EXERCISE DETAILS
Please give back only the lines below from the one containing "the reaction CH3N(CH)CH2*" to the one containing "parameter η 0.65", each repeated word for word, both ends included.
##########
DFT results

Crystal, Space group, System, Method, Remark, Result
the reaction CH3N(CH)CH2* → CH3N(C)CH2* + H* on Mo(110), -, -, rev-vdW-DF2, this method missed its lab check, transition-state energy relative to the adsorbed reactant 0.53 eV
Ti5Si3, P6_3/mcm, W_Si center, DFT (r2SCAN), -, atomic magnetic moment of tungsten 0.0 μ_B; Ω_rel 5.7 Å^3; nearest W–Ti separation 2.60 Å; nearest W–Si separation 2.78 Å
"In-Ga-Zn oxide (amorphous, 2:1:2 metal atomic ratio)", -, "Ga atom (bonded to 4 O; 3.67 Å from the defect) at an O vacancy (charge 0; the missing O was bonded to 1 In, 1 Ga and 1 Zn; nearest metals Zn at 1.7 Å, In at 1.8 Å, Ga at 2.4 Å, Zn at 2.9 Å and In at 3.2 Å)", DFT (r2SCAN), such values missed their lab check; a learned potential made the glass, quadrupole interaction constant C_Q of the ⁷¹Ga nucleus 18.1 MHz; EFG asymmetry parameter η 0.65
Cu, Fm-3m, "cleavage through a sheet of Si on Cu sites in the (111) plane, 4.52 Si per nm² or 1 per 4 primitive cells of the plane, neutral cell, cut between atomic planes 2.06 Å apart", DFT (r2SCAN), -, cohesive stress at a rigid separation of 0.25 Å 18.0 GPa; cohesive stress at a rigid separation of 0.45 Å 20.8 GPa; cohesive stress at a rigid separation of 0.65 Å 19.4 GPa; cohesive stress at a rigid separation of 0.9 Å 15.9 GPa; cohesive stress at a rigid separation of 1.4 Å 9.23 GPa; cohesive stress at a rigid separation of 2.2 Å 2.99 GPa
5-layer WSe2 slab with the stacking sequence AbA-BcB-AbA-BaB-AbA, -, "stacking listed bottom to top, anions in uppercase", optB86b-vdW, not checked against measurements, "ΔV (electrostatic potential averaged over atomic sites, layer 2 − layer 1, counted from the bottom) -39.2 mV; ΔV (electrostatic potential averaged over atomic sites, layer 3 − layer 2, counted from the bottom) 48.1 mV; ΔV (electrostatic potential averaged over atomic sites, layer 4 − layer 3, counted from the bottom) 0.5 mV; ΔV (electrostatic potential averaged over atomic sites, layer 5 − layer 4, counted from the bottom) -8.8 mV"
amorphous HfO2 surface with an OH density of 6.7 nm⁻², -, "inhibitor layer of imidazole (bound by imidazole + OH* → C3H3N2* + H2O), lateral cell area 1.19 nm², 0.8 molecules per square nanometre", r2SCAN+rVV10, one patch of a glass that a learned potential made, "average N-Hf bond length to the surface 2.19 Å; mean charge of a molecule's largest adsorbed fragment from Bader analysis -0.73 e; shift in the slab cell's dipole moment on inhibitor coverage, relative to the uninhibited surface (positive end towards vacuum counted as positive) -0.26 e Å"
bond scission in SiI3OH* yielding SiI2OH* + I* on hexagonal MoSi2(10-11) terminated by Si atoms, -, -, r2SCAN+rVV10//rev-vdW-DF2, the same calculation in rev-vdW-DF2 missed its lab check, "transition-state energy relative to the adsorbed reactant 0.71 eV; transition-state level on the energy profile, with the gas-phase reactant as zero -0.13 eV"
gas-phase dissociative electron attachment e⁻ + AlMe2(SMe) → AlMe(SMe)⁻ + CH3, -, -, r2SCAN-D4//ωB97X-D3(BJ), not checked against measurements, thermochemical reaction threshold ΔE(0 K) 1.99 eV
the gas-phase reaction CoCp2 + H2O → CoCp(OH) + CpH, -, -, ωB97M(2)//PBE0-D3(BJ), not checked against measurements; far from the other functionals; a ground state's spin is unsure, "molar enthalpy of reaction, Δ_rH_m, at 298 K 226.1 kJ mol⁻¹"
the aqueous cleavage of the Ge-H bond of GeH(GeH3)2-H (a cluster model of germanium) by F⁻, -, "no further explicit waters, etchant at 1 mol/L, direct path with no adduct", B3LYP-D4/C-PCM, "this method missed its lab check; rough, as its top isn't a saddle; with so few waters the separated reactants lie too high, so the etchant seems too reactive; ωB97M-V's barriers for Ge and SiGe are far above those from measured etch rates", "Gibbs free energy rise ΔG (25 °C, between the two barrier-defining points of ωB97M-V) 138.5 kJ mol⁻¹"
the gas-phase oxidative addition Ru(chd)(CO)2 + HCl → RuH(chd)Cl(CO)2, -, "chd: 1,3-cyclohexadiene", PBE0-D3(BJ)//ωB97X-D3(BJ), "the same calculation in ωB97M-V missed its lab check on activation energies; part of the path wasn't followed, so the barrier may be higher; a lower saddle may exist", 298 K enthalpy of the transition structure for elementary step 1 of 2 on the singlet PES relative to infinitely separated reactants -27.7 kJ mol⁻¹
gaseous GeHEt2, -, name: diethylhydridogermanium, ωB97M-V//ωB97X-D3(BJ), -, "Ge 4p weight in the excess-electron MO of the relaxed anion 63 %; Ge 4s weight in the excess-electron MO of the relaxed anion 17 %; C 2p weight in the excess-electron MO of the relaxed anion 10 %; H 1s weight in the excess-electron MO of the relaxed anion 7 %; r_rms (added-electron orbital, anion at its optimized geometry) 1.9 Å"
Si2N2O (amorphous), -, "reaction Si-O + HF → Si-F + H-O of one molecule with one Si-O bond, product state for one representative 1.61 Å bond, attacked Si coordinated to 3 O and 1 N, leaving O coordinated to 2 Si at 122° to that bond", r2SCAN+rVV10, a learned potential made the glass; the attacked bond doesn't fully break, internuclear distance r between the attacked silicon and the leaving oxygen 1.74 Å; distance of the molecule's fluorine atom from the attacked silicon atom 1.76 Å; internuclear distance r from the transferred H to the F of the attacking molecule 2.75 Å; distance between the leaving O and the transferred H 1.00 Å
amorphous Al2O3 surface with an OH density of 7.2 nm⁻², -, "reaction ZnEt2 → ZnEt* + Et* (ZnEt2 = diethylzinc), at a gas pressure of 10 Pa, in a 1.11 nm² simulation cell", transition-state theory on optB88-vdW//r2SCAN+rVV10, "r2SCAN+rVV10 missed its lab check on sticking probabilities; a higher saddle may lie on the way; a lower path may exist; one patch of a glass that a learned potential made; other bonds change too; the product can fall back, so it assumes a further step that takes 1 s; the product is barely a minimum; the slab has a lower form; with estimated vibrations", "common logarithm of the net per-site reaction rate in s⁻¹ at 150 °C, competition from other reactions ignored -16.7; common logarithm of the net per-site reaction rate in s⁻¹ at 250 °C, competition from other reactions ignored -16.3; common logarithm of the net per-site reaction rate in s⁻¹ at 350 °C, competition from other reactions ignored -15.9; common logarithm of the net per-site reaction rate in s⁻¹ at 450 °C, competition from other reactions ignored -15.7"
gaseous SiFBr2, -, name: dibromofluorosilyl radical, CCSD(T)//ωB97X-D3(BJ), not checked against measurements, first vertical ionization energy 9.09 eV; EA (vertical) 2.01 eV; EA_ad 2.98 eV; vertical detachment energy of the anion 3.76 eV
"H/Ru(0001) (1 ML, fcc hollow)", -, "F atom (bonded to 3 Ru of the surface; accepting an H bond from F) of reacted F2 (split into HF (with H from the slab, with no bond to the surface) and F (on Ru)), surface coverage 0.99 nm⁻²", PBEsol ΔSCF on r2SCAN+rVV10 geometries, not checked against measurements; other products may be lower, "F 1s BE shift vs. F bound to F in F2(g), with the adsorbate-free surface's work function added -8.50 eV"
"Si(100)-p(2×2) (clean, buckled dimers)", -, "band of the symmetric C-H stretch of CH3 bonded to Si (3 modes per cell) at the reacting site after the step SiMe3(NMe2) → SiMe3* + NMe2*, A_cell = 1.2 nm²", r2SCAN+rVV10, the product may have lower forms, intensity-weighted mean harmonic frequency 2998 cm^-1; band position with Morse anharmonic correction 2868 cm^-1; harmonic wavenumber ν̃ of the deuterated analogue (D instead of H) 2153 cm^-1
bare TiN(100) surface, -, "tricarbonyl(trimethylenemethane)ruthenium adsorbed on a full inhibitor layer of acetylacetone (enol) (bound by Hacac → C5H7O2* + ½ H2; 3.4 per nm²), slab cell with a surface area of 1.78 nm²", r2SCAN+rVV10, not checked against measurements; its electronic state is in doubt, non-dissociative adsorption energy (negative if bound) -0.46 eV
Co(0001) (clean) vs. a-SiO2 (4.1 OH nm⁻²), -, "initial uptake of bis(cyclopentadienyl)cobalt after the inhibitor acetylacetone (enol) (100 Pa; a full layer wherever it stays), precursor gas at 10 Pa", transition-state theory on r2SCAN+rVV10 (no better than guessing on published processes), "this method missed its lab check on sticking probabilities; first steps on ideal surfaces, not a film's selectivity; one patch of a glass that a learned potential made; the slab has a lower form; this approach missed its lab check on selectivity; uptake on Co(0001) may be too high", log10[uptake rate on Co(0001) / uptake rate on SiO2] at 150 °C -26.4; log10[uptake rate on Co(0001) / uptake rate on SiO2] at 250 °C -21.8; log10[uptake rate on Co(0001) / uptake rate on SiO2] at 350 °C -18.4
bare RuAl(110) surface, -, "surface Ru atom (bonded to H, 6 Al and 4 Ru; 0.1 Å above the adsorbate-free surface's top heavy atom) beside intact adsorbed SiMe4, surface coverage 1.00 nm⁻²", RPBE ΔSCF on r2SCAN+rVV10 geometries, "its lab check passed, but had no case like this", Ru 3d5/2 chemical shift referenced to the substrate's own Ru 3d5/2 line -0.08 eV
"slab model of the monoclinic Hf0.5Zr0.5O2 (011) surface (P21/c, free-standing, 4 cation layers)", -, "alternately stacked hafnium and zirconium planes, uncoated", HSE06 on r2SCAN+rVV10 geometries, not checked against measurements; the k-mesh can miss a band edge, "electron affinity E_vac − EC (bulk EC, avg. of both faces) 1.66 eV"
cyclo[CH(SiCl2)CHCHCHCH] adsorbed on Si-terminated C54-TiSi2(111), -, -, rev-vdW-DF2, -, Bader net charge Q_ads -0.45 e; work function change upon adsorption at one adsorbate per 1.36 nm² 0.18 eV; highest harmonic vibrational frequency of the adsorbate 3131 cm^-1
isolated system of one neutral manganese atom and one neutral silver atom, -, "unrestricted formalism, lowest electronic state obtained", scalar-relativistic r2SCAN, -, N↑ − N↓ at 0.25 Å separation 2; N↑ − N↓ at 0.3 Å separation 2; N↑ − N↓ at 0.35 Å separation 2; N↑ − N↓ at 0.4 Å separation 2; N↑ − N↓ at 0.45 Å separation 2; N↑ − N↓ at 0.5 Å separation 2
amorphous Si3N4 with 4.3×10¹⁴ cm⁻² NH2 and 4.3×10¹⁴ cm⁻² NH, -, "reaction N-H* + Ru(cymene)(chd) → N-Ru(cymene)(chd·H)* (Ru(cymene)(chd) = (1,3-cyclohexadiene)(p-cymene)ruthenium), slab cell with a surface area of 1.16 nm²", optB88-vdW//r2SCAN+rVV10, not checked against measurements; its edge-sharing tetrahedra may be unusually reactive; one patch of a glass that a learned potential made; the slab has a lower form, reaction energy from the separated reactants to the adsorbed products -0.52 eV
gaseous TiF4(AsH3), -, name: (arsine)tetrafluorotitanium, PBE0-D3(BJ)//ωB97X-D3(BJ), not checked against measurements, first vertical ionization energy 11.04 eV; adiabatic ionisation energy (cation relaxes to weakly associated fragments) 9.47 eV; EA (vertical) 0.56 eV; EA_ad 1.59 eV; vertical detachment energy of the anion 2.73 eV
the gas-phase reaction SbH2(OMe) → SbH + MeOH, -, -, ωB97M(2)//PBE0-D3(BJ), not checked against measurements; the products need a change of spin, one-step enthalpy of the transition state relative to the reactants at 298 K 195.7 kJ mol⁻¹
wurtzite AlN, P63mc, "Sb on Al's site, neutral, 1e20 defects/cm³", r2SCAN + T-matrix and Boltzmann transport, this method missed its lab check, average rate of phonon scattering by defects at 2 THz from bond-stiffness changes alone 2.8 ns⁻¹; average rate of phonon scattering by defects at 3 THz from bond-stiffness changes alone 29 ns⁻¹; average rate of phonon scattering by defects at 4 THz from bond-stiffness changes alone 270 ns⁻¹; average rate of phonon scattering by defects at 6 THz from bond-stiffness changes alone 110 ns⁻¹; average rate of phonon scattering by defects at 8 THz from bond-stiffness changes alone 100 ns⁻¹; average rate of phonon scattering by defects at 12 THz from bond-stiffness changes alone 86 ns⁻¹
an isolated pair of neutral V and Se atoms, -, "lowest electronic state found, spin-unrestricted", scalar-relativistic LDA, unlike r2SCAN's, N↑ − N↓ at 1 Å separation 1; N↑ − N↓ at 1.1 Å separation 1; N↑ − N↓ at 1.2 Å separation 3
interstitial H near the interface of SiO2 on the polar faces of 4H-SiC, -, "7.0 Å into the 4H-SiC from interface 2, the C face, (000-1), of 4H-SiC against SiO2, bonded to 1 C + 1 Si at charge +1, bonded to 4 Si at charge -1", hybrid DFT (HSE06), one site in one model; this method missed its lab check, U_eff (q = 0) -1.39 eV
the reaction Rh(C2H4)2(Cp)* + O* → Rh(C2H4)2* + cyclo[CH(O)CHCHCHCH]* on Rh(111), -, -, harmonic transition-state theory on RPBE//rev-vdW-DF2, "the barrier may be too low, as DFT didn't follow the whole path; only an estimate, as no saddle converged", "lg(k_rev/s⁻¹) at 300 °C, site-normalised, unit coverages -1.6"
La2Si2O7 (amorphous), -, "reaction La-O + H2O → La-OH + H-O of one molecule with one La-O bond, one representative site: d(La–O) = 2.64 Å, attacked La neighbors 8 O, leaving O neighbors 1 Si + 3 La, ∠La–O–X = 94°, 98°, 113° from this bond", PBE0-D3(BJ) on r2SCAN+rVV10 geometries, the same calculation in r2SCAN+rVV10 missed its lab check on reaction energies; a learned potential made the glass; other bonds change too; the search is unsure in glasses with a metal; the attacked bond doesn't fully break, "energy change on reaction, starting from the free gas and the gas-free glass (negative when favoured) -0.23 eV"
isolated system of one neutral cobalt atom and one neutral rhodium atom, -, "collision treated classically, repulsive wall only, lowest state found, as a function of relative translational energy", scalar-relativistic CCSD(T), "not checked against measurements; a point of its curve is missing; less sure, as one determinant describes the pair poorly", momentum-transport cross section for collisions at 100 eV 3.74 Å²; momentum-transport cross section for collisions at 300 eV 2.41 Å²; momentum-transport cross section for collisions at 1000 eV 1.37 Å²; momentum-transport cross section for collisions at 3000 eV 0.749 Å²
##########
ANSWER FOR THE TASK
the reaction CH3N(CH)CH2* → CH3N(C)CH2* + H* on Mo(110), -, -, rev-vdW-DF2, this method missed its lab check, transition-state energy relative to the adsorbed reactant 0.53 eV
Ti5Si3, P6_3/mcm, W_Si center, DFT (r2SCAN), -, atomic magnetic moment of tungsten 0.0 μ_B; Ω_rel 5.7 Å^3; nearest W–Ti separation 2.60 Å; nearest W–Si separation 2.78 Å
"In-Ga-Zn oxide (amorphous, 2:1:2 metal atomic ratio)", -, "Ga atom (bonded to 4 O; 3.67 Å from the defect) at an O vacancy (charge 0; the missing O was bonded to 1 In, 1 Ga and 1 Zn; nearest metals Zn at 1.7 Å, In at 1.8 Å, Ga at 2.4 Å, Zn at 2.9 Å and In at 3.2 Å)", DFT (r2SCAN), such values missed their lab check; a learned potential made the glass, quadrupole interaction constant C_Q of the ⁷¹Ga nucleus 18.1 MHz; EFG asymmetry parameter η 0.65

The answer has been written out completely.